• **Work item**:
Range to output from the entries below: the line containing "A: The thermodynamic" through the line containing "Answer: overall ΔE per removed atom 2.82 eV". Set it down exactly, ends included, nothing else.

(Extracted data entries)
........

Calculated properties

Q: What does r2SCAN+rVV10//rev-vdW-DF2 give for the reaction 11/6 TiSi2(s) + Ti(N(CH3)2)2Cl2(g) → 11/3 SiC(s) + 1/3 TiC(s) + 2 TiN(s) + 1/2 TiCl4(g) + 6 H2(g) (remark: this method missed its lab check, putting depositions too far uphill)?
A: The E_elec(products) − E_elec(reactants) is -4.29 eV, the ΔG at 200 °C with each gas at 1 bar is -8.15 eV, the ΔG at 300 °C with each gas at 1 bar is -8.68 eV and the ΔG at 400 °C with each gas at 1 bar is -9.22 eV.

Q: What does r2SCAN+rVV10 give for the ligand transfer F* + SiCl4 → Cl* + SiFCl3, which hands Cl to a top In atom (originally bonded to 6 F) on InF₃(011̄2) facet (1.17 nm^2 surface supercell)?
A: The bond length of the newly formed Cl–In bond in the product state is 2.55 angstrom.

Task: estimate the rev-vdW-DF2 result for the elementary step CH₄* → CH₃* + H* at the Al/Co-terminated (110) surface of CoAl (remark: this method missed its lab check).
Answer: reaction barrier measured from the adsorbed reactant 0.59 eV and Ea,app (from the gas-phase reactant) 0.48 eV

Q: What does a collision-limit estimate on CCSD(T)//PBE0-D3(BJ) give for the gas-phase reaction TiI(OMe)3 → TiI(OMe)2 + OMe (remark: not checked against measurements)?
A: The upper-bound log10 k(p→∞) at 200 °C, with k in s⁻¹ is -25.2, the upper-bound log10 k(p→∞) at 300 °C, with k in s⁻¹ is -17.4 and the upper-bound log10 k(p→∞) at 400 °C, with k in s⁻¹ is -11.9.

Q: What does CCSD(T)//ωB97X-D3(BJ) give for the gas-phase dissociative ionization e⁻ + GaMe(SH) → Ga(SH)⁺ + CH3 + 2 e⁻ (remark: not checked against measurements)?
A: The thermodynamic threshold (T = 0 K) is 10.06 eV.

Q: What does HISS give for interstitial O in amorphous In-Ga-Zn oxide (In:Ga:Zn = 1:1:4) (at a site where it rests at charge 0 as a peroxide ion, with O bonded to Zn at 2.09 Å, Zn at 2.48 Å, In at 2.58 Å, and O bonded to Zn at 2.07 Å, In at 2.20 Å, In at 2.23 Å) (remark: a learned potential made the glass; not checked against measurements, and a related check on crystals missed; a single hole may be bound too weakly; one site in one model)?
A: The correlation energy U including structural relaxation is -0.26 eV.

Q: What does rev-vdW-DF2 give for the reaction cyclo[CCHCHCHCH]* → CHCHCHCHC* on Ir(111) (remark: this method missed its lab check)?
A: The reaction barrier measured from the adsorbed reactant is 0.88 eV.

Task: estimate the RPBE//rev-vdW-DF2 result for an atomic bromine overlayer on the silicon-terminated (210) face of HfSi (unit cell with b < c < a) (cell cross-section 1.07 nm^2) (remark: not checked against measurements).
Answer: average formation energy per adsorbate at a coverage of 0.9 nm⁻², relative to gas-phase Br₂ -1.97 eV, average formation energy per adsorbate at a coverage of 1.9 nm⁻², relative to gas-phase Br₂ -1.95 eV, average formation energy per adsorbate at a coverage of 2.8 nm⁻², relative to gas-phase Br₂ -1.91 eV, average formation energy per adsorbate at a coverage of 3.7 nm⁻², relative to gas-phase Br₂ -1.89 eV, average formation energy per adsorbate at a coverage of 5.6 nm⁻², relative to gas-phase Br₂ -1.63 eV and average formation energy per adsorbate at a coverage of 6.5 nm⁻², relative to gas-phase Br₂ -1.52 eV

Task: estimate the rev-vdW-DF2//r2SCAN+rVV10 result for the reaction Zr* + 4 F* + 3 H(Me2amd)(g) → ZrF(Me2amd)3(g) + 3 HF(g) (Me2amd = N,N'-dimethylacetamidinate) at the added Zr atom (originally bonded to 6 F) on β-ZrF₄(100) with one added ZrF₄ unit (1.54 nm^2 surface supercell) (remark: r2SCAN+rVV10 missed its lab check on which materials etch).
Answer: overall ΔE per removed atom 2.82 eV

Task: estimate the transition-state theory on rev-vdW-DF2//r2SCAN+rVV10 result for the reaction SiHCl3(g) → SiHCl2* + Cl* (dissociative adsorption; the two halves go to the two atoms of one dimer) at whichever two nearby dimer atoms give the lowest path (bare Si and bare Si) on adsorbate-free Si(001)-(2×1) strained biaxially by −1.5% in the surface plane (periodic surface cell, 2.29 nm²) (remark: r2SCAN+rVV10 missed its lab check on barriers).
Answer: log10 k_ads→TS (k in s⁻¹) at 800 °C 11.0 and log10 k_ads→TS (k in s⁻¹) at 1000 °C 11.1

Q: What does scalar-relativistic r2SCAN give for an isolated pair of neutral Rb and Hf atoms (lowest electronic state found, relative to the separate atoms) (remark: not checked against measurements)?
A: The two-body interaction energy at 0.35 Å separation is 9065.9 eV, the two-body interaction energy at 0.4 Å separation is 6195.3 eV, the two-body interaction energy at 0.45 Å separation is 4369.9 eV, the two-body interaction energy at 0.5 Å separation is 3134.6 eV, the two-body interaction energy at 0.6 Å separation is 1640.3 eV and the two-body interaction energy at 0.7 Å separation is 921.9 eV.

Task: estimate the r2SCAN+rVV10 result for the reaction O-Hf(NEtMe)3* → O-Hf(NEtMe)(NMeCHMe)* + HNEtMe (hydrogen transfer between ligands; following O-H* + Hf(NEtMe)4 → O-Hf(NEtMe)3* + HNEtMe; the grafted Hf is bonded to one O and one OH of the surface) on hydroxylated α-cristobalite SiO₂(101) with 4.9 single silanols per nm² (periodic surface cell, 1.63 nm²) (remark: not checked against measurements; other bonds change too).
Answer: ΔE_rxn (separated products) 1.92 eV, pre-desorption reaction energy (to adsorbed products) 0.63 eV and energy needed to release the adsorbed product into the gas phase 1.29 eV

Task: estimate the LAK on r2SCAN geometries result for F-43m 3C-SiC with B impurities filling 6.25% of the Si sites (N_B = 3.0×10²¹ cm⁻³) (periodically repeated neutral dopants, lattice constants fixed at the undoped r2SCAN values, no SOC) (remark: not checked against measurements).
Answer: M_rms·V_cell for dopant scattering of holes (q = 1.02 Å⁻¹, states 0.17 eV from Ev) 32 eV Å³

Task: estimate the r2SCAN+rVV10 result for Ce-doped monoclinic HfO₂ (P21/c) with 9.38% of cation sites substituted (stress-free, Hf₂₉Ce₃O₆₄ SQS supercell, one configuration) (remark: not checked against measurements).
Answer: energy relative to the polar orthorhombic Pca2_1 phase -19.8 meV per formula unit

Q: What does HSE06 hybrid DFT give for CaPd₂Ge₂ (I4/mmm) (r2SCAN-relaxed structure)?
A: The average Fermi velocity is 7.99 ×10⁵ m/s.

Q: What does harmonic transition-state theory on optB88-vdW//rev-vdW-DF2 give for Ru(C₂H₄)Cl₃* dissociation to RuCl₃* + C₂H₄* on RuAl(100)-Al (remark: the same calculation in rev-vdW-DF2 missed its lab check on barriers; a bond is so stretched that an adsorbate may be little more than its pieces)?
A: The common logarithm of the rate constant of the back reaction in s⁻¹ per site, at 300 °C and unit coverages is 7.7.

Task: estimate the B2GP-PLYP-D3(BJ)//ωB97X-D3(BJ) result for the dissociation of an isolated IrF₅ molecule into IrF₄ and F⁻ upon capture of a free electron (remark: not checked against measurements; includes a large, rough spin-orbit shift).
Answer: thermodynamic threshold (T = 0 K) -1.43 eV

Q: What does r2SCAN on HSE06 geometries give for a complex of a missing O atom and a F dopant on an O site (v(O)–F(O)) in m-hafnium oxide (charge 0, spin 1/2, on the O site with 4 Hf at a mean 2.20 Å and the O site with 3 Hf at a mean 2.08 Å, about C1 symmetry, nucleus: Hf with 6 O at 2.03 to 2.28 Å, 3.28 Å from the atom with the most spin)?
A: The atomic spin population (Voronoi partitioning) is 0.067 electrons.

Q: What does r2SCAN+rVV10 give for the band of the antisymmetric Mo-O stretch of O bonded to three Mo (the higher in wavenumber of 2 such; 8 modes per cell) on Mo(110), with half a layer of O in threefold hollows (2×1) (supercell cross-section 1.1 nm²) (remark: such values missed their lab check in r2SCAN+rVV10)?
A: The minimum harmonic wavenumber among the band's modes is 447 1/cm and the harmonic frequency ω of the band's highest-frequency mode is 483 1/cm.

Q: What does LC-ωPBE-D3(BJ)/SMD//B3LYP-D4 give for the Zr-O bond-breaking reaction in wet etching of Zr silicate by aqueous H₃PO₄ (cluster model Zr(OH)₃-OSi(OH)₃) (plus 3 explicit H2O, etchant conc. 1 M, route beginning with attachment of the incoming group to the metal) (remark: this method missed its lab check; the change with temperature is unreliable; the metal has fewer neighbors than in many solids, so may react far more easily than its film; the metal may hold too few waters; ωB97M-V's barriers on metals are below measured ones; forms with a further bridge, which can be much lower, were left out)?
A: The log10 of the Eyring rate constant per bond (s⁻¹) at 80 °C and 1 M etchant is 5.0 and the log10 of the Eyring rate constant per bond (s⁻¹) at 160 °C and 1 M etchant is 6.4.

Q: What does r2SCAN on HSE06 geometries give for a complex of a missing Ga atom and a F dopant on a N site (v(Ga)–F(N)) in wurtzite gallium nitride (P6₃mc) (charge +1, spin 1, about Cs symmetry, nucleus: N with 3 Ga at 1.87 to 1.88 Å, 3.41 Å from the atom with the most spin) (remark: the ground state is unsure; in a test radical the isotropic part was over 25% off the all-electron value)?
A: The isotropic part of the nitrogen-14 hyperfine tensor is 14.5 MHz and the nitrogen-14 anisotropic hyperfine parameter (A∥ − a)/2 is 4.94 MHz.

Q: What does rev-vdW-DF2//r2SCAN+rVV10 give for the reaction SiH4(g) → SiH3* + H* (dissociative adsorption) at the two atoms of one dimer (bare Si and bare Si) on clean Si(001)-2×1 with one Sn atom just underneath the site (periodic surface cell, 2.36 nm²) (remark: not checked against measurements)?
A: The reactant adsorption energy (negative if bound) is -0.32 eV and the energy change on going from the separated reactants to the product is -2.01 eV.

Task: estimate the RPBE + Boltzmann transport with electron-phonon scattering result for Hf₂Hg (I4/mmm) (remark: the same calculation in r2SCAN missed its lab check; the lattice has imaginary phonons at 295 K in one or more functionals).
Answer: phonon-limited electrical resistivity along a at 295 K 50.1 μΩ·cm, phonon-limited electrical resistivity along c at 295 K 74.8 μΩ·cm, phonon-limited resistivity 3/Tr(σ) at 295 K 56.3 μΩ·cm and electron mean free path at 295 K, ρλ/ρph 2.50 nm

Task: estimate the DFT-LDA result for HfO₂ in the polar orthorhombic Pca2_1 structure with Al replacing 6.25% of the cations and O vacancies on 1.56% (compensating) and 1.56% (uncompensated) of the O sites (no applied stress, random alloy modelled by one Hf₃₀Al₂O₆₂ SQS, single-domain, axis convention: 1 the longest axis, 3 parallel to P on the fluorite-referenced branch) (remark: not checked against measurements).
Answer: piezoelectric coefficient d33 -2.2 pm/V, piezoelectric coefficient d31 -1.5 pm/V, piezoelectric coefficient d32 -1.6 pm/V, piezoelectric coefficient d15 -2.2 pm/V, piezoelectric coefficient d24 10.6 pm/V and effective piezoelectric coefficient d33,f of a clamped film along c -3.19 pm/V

........

• **Solved exercise**:
A: The thermodynamic threshold (T = 0 K) is 10.06 eV.

Q: What does HISS give for interstitial O in amorphous In-Ga-Zn oxide (In:Ga:Zn = 1:1:4) (at a site where it rests at charge 0 as a peroxide ion, with O bonded to Zn at 2.09 Å, Zn at 2.48 Å, In at 2.58 Å, and O bonded to Zn at 2.07 Å, In at 2.20 Å, In at 2.23 Å) (remark: a learned potential made the glass; not checked against measurements, and a related check on crystals missed; a single hole may be bound too weakly; one site in one model)?
A: The correlation energy U including structural relaxation is -0.26 eV.

Q: What does rev-vdW-DF2 give for the reaction cyclo[CCHCHCHCH]* → CHCHCHCHC* on Ir(111) (remark: this method missed its lab check)?
A: The reaction barrier measured from the adsorbed reactant is 0.88 eV.

Task: estimate the RPBE//rev-vdW-DF2 result for an atomic bromine overlayer on the silicon-terminated (210) face of HfSi (unit cell with b < c < a) (cell cross-section 1.07 nm^2) (remark: not checked against measurements).
Answer: average formation energy per adsorbate at a coverage of 0.9 nm⁻², relative to gas-phase Br₂ -1.97 eV, average formation energy per adsorbate at a coverage of 1.9 nm⁻², relative to gas-phase Br₂ -1.95 eV, average formation energy per adsorbate at a coverage of 2.8 nm⁻², relative to gas-phase Br₂ -1.91 eV, average formation energy per adsorbate at a coverage of 3.7 nm⁻², relative to gas-phase Br₂ -1.89 eV, average formation energy per adsorbate at a coverage of 5.6 nm⁻², relative to gas-phase Br₂ -1.63 eV and average formation energy per adsorbate at a coverage of 6.5 nm⁻², relative to gas-phase Br₂ -1.52 eV

Task: estimate the rev-vdW-DF2//r2SCAN+rVV10 result for the reaction Zr* + 4 F* + 3 H(Me2amd)(g) → ZrF(Me2amd)3(g) + 3 HF(g) (Me2amd = N,N'-dimethylacetamidinate) at the added Zr atom (originally bonded to 6 F) on β-ZrF₄(100) with one added ZrF₄ unit (1.54 nm^2 surface supercell) (remark: r2SCAN+rVV10 missed its lab check on which materials etch).
Answer: overall ΔE per removed atom 2.82 eV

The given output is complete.